- Work order
Go through the data from its first line and retype each line, stopping once the line containing "With ML-HSE06, we obtain for Cl" has been retyped.

==== Records supplied ====

Machine-learning estimates, not calculations

With ML-HSE06, we obtain for the Na<sub>i</sub>–Sb<sub>Ga</sub> center in hexagonal GaN a pair binding energy (positive = bound) for E<sub>F</sub> at midgap of -0.96 eV.
Calculations on diffusion of Zr-site Ga via Zr vacancies in ZrO<sub>2</sub> (space group P4<sub>2</sub>/nmc) (tetragonal, -5 charge state) with estimated HSE06 yield a migration barrier of 2.46 eV.
With ML-HSE06, we obtain for Cl on C's site next to Sr on C's site in 3C-SiC (space group F-43m) (remark: shallow levels aren't counted) a trap level E<sub>t</sub> − E<sub>v</sub> (2+/1+) of 1.59 eV.
Calculations on Hf on O's site next to N on O's site in monoclinic HfO2 (space group P21/c) with ML-predicted HSE06 yield a pair binding energy (positive = bound) for Hf<sub>O</sub>[1+] + N<sub>O</sub>[1-] -> (Hf<sub>O</sub>–N<sub>O</sub>)[0] of 1.28 eV.
With ML-estimated HSE06, we obtain for S on O's site next to interstitial Cr in α-Al2O3 (space group R-3c) (remark: shallow levels aren't counted) a trap level E<sub>t</sub> − E<sub>v</sub> (4+/3+) of 0.62 eV.
With ML-estimated HSE06, we obtain for the F<sub>i</sub>–Se<sub>Si</sub> center in diamond cubic Si (space group Fd-3m) (remark: shallow levels aren't counted) a donor ionization energy (1+/0) of 0.03 eV.
Calculations on the Be<sub>i</sub>–Ga<sub>In</sub> center in ZB InP with estimated HSE06 yield a pair binding energy (positive = bound) for E<sub>F</sub> at midgap of 0.15 eV.
With estimated HSE06, we obtain for As on O's site next to Ca on Hf's site in HfZrO4 (space group Pc) (an ordered alloy) (remark: shallow levels aren't counted) a trap level E<sub>t</sub> − E<sub>v</sub> (1-/3-) of 3.03 eV.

====

- Output for this task
Machine-learning estimates, not calculations

With ML-HSE06, we obtain for the Na<sub>i</sub>–Sb<sub>Ga</sub> center in hexagonal GaN a pair binding energy (positive = bound) for E<sub>F</sub> at midgap of -0.96 eV.
Calculations on diffusion of Zr-site Ga via Zr vacancies in ZrO<sub>2</sub> (space group P4<sub>2</sub>/nmc) (tetragonal, -5 charge state) with estimated HSE06 yield a migration barrier of 2.46 eV.
With ML-HSE06, we obtain for Cl on C's site next to Sr on C's site in 3C-SiC (space group F-43m) (remark: shallow levels aren't counted) a trap level E<sub>t</sub> − E<sub>v</sub> (2+/1+) of 1.59 eV.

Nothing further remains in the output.